[WORK TASK] Extract, without alteration, each line from the start of the listing to the line bearing "5. iron-titanium-boron metallic".

[INPUT DATA]
1. InZr₅Sb₂ (I4/mcm): ML-r²SCAN modulus of rigidity (G) 61 GPa
2. ZrN (100)/1L-SnSe junction: ML-r²SCAN+rVV10 with HSE06 band edges (remark: this method failed a lab check) electron barrier height 0.18 eV
3. Sc₂KPS₂ (100) surface (I-4m2): ML-RPBE E_ads(O) from RPBE -0.29 eV
4. Fe₂Zn₄LiH₁₃ (P6₃/mmc): ML-HSE06 estimated bandgap 3.61 eV
5. iron-titanium-boron metallic glass (81 at.% Fe, 7 at.% Ti and 12 at.% B): ML-r²SCAN (remark: a learned potential made the glass; the modulus is about 15% above a fully relaxed glass's) Young's modulus of elasticity 151 GPa
6. interface of In₀.₀₆₂₅Al₀.₁₂₅Ga₀.₈₁₂₅As with InₓAl₁₋ₓP (x = 0.625), pseudomorphic on In₀.₇₅Al₀.₂₅As(001): ML-HSE06 + SOC (remark: this method failed a lab check) VBM of In₀.₀₆₂₅Al₀.₁₂₅Ga₀.₈₁₂₅As relative to In₀.₆₂₅Al₀.₃₇₅P 0.57 eV
7. In₂Sc₂Po (R-3m): ML-r²SCAN incompressibility 54 GPa
8. Li (111) [Im-3m] grown on TaSb₂ (20-1) [C2/m]: ML-r²SCAN+rVV10 (remark: this method failed a lab check) interface separation energy 1.98 J/m²
9. Mo₄Be₃ZnN₈ (Pm), Nᵢ defect: ML-HSE06 (remark: further charges may be stable) (+1/0) donor level above the valence band 0.14 eV
10. a-HfSiO₄ with a crystalline TiWN₂ metal gate, interfacial oxygen 7 nm⁻²: ML-r²SCAN (remark: a learned potential made the glass) work of separation with slabs frozen at the interface geometry 2.80 J/m²
11. C₁₂H₂₀BPSi (P2₁): ML-r²SCAN+rVV10 m_e* 4.2 m₀
12. In(101) on Al-ended Ti2AlC(0001) (211 MAX structure): ML-r²SCAN+rVV10 (remark: this method failed a lab check) work of interfacial separation per unit area 1.49 J/m²
13. Al5P3Te3 (P63): ML-r²SCAN static relative permittivity 10.0
14. HgBe₂N₂H₆F₆ (01-11) surface (P-3): ML-r²SCAN+rVV10 surface energy γ 0.35 J/m²
15. Na15U5Se8S12 (P21/c): ML-r²SCAN high-frequency dielectric constant ε_∞ 5.49
16. amorphous germanium-arsenic-sulfur (42 at.% Ge, 29 at.% As and 29 at.% S): ML-r²SCAN+D3 (remark: a learned potential made the glass) energy of formation (E_form) -0.04 eV per atom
Estimates, from a fitted model

Each compound, then its ML-estimated energy of formation [eV/atom]
Fe2V -0.12
Br2In -0.94
Pt4P3 -0.52
Fm-3m Cd2Sn -0.01
Co3V5 -0.16
TiW7 -0.07
BrCNaO -1.20
KPd2O2 -0.88
BeSeO4 -1.54
SrCe2S4 -2.46
Be2Br16Na6Pd3 -1.24
AlSi 0.00
GeZr3 -0.62
Ga2S -0.50
Li3Sn -0.40
Mn2PbS8 -0.47
P21/c IF3 -1.32
Y2Sc5Sb3O18 -3.17
Os0.3Cd0.7O2 -1.12
Au2Cl -0.11
Ti3TlIn5Te8S6 -0.72
Ga2InN5Sr3 -0.71
BaH4Mg -0.48
F6Rh -1.24
monoclinic AsFe2HO5 (P2_1/c) -1.50
Ge2Pt3I12Br4 -0.33
Pm-3m BTb -0.50
O4ScTa -3.52
GdBa2Cu3O7 -2.11
Co2Cu3Rb2Se12 -0.46
IrMg2 -0.36
Ge2Sr2Te5 -0.91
# A fitted model's guesses for real and hypothetical materials

With ML-r2SCAN meta-GGA, we obtain for a crystalline Hf3ZrN4 gate electrode on amorphous HfSiO4, with 4.5 O/nm² at the interface (remark: a learned potential made the glass; this method failed a lab check) an effective metal work function of 4.19 eV. Calculations on the interface between Rh2Si and H-terminated diamond(001) with ML-r2SCAN meta-GGA yield an interfacial energy of 1.93 J/m^2. With ML-r2SCAN meta-GGA, we obtain for Bi2PbO4 in Cmcm an electron effective mass of 0.43 mₑ. Calculations on the Al2ZnS4(01-12) surface in R32 with ML-r2SCAN meta-GGA yield an E_surf of 0.42 J/m^2. Calculations on CaSr2Te3 in P-3m1 (temperature: 300 K) with ML-r2SCAN+rVV10 yield an isotopically pure lattice thermal conductivity of 6.8 W m-1 K-1. With ML-r2SCAN meta-GGA, we obtain for a dilute solid solution of niobium in Ru in P63/mmc a solution enthalpy referenced to the pure solute element of -0.55 eV. Calculations on RbK2CrH6 in Fm-3m (temperature: 300) with ML-r2SCAN meta-GGA yield an isotopically pure average lattice thermal conductivity at room temperature (r2SCAN, BTE) of 5.0 W m-1 K-1. Calculations on the ZnBaOTe(100) surface in Cmcm with ML-r2SCAN+U+rVV10 yield an ionization energy of 4.54 eV. Calculations on a crystalline W3Ru gate electrode on amorphous HfSiO4, with 7 O/nm² at the interface with ML-r2SCAN meta-GGA (remark: a learned potential made the glass) yield an unrelaxed interfacial separation energy per unit area of 1.16 J/m^2. With ML-HSE06 + spin-orbit coupling, we obtain for the interface of InxGa1−xP (x = 0.5) with AlxGa1−xAs (x = 0.75) on In0.125Al0.875As(001) (remark: this method failed a lab check) a conduction band offset E_c(Al0.75Ga0.25As) − E_c(In0.5Ga0.5P) of 0.13 eV. With ML-r2SCAN+rVV10, we obtain for the interface between CuZn(110) and MgF2(100) (remark: this method failed a lab check) a separation work of 0.27 J/m^2. With ML-r2SCAN meta-GGA, we obtain for Al2TiTaSc2N7 in P21/c an E_form of -1.67 eV atom⁻¹.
Approximate values from a learned model for real and hypothetical materials (not calculations)

| Formula | Space group | Case | Method | Remark | Result |
|---|---|---|---|---|---|
| crystalline Mo3AlN4/a-HfO2 | - | - | ML-DFT-r2SCAN | a learned potential made the glass; this method failed a lab check | effective work function 3.79 eV |
| (10-1)-oriented Rb4B9Se9 surface | P-1 | - | ML-r2SCAN+rVV10 | - | surface energy 0.21 J/m² |
| crystalline Ti3NiC4/a-HfO2 | - | - | ML-DFT-r2SCAN | a learned potential made the glass; this method failed a lab check | effective work function 4.61 eV |
| BaSc8 | I4/mmm | - | ML-DFT-r2SCAN | - | estimated band gap 0.00 eV |
| RbCaPO4 | I-4 | - | ML-DFT-HSE06 | - | estimated band gap 6.40 eV |
| TlBr (110)/GeAsSe (001) interface | - | - | ML-r2SCAN+rVV10 with HSE06 band edges | - | valence offset (film less substrate) 0.27 eV |
| Ag3NSeO3 | R3c | carbon replacing nitrogen | ML-r2SCAN with HSE06 band edges | further charges may be stable | transition level above valence band (+1/0) 0.56 eV |
| C12H8ClFO5S | P-1 | - | ML-DFT-HSE06 | - | estimated band gap 4.07 eV |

Machine-learning estimates for known or invented materials

orthorhombic AuNd6Ni2 [Immm, no. 71] | ML-r2SCAN meta-GGA | crystal binding energy relative to isolated atoms 4.43 eV atom⁻¹
Fm-3m Al(111) on P4/mmm PdHg(101), fit 2 | ML-r2SCAN+rVV10 | Φ(Al) − Φ(PdHg) -0.59 eV
tetragonal Ho3LiSe4 [I4/mmm, no. 139] | ML-r2SCAN meta-GGA | ρλ product along the least favorable axis 29.5 ×10⁻¹⁶ Ω m²
orthorhombic NaNiPaSe3 [Cmcm, no. 63] | ML-r2SCAN meta-GGA | ΔE to next CB 0.00 eV
monoclinic Ag2Al3Ni3O12Pd4 [P2/m, no. 10] | ML-HSE06 hybrid DFT | ρ_calc 6.95 g cm⁻³
tetragonal Mo2O8SmY [I-4, no. 82] | ML-r2SCAN+U | zone-center wavenumber ν_LO of the highest longitudinal mode 843 cm⁻¹
orthorhombic MgO5Se2 [Cmcm, no. 63] | ML-r2SCAN+U | elastic constant C66 21.8 GPa
Ca3PN (100)/CaMg2Bi2 (0001) heterostructure | ML-r2SCAN+rVV10 with HSE06 band edges | conduction band step from CaMg2Bi2 to Ca3PN 0.38 eV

[SOLUTION TO THE EXERCISE]
1. InZr₅Sb₂ (I4/mcm): ML-r²SCAN modulus of rigidity (G) 61 GPa
2. ZrN (100)/1L-SnSe junction: ML-r²SCAN+rVV10 with HSE06 band edges (remark: this method failed a lab check) electron barrier height 0.18 eV
3. Sc₂KPS₂ (100) surface (I-4m2): ML-RPBE E_ads(O) from RPBE -0.29 eV
4. Fe₂Zn₄LiH₁₃ (P6₃/mmc): ML-HSE06 estimated bandgap 3.61 eV
5. iron-titanium-boron metallic glass (81 at.% Fe, 7 at.% Ti and 12 at.% B): ML-r²SCAN (remark: a learned potential made the glass; the modulus is about 15% above a fully relaxed glass's) Young's modulus of elasticity 151 GPa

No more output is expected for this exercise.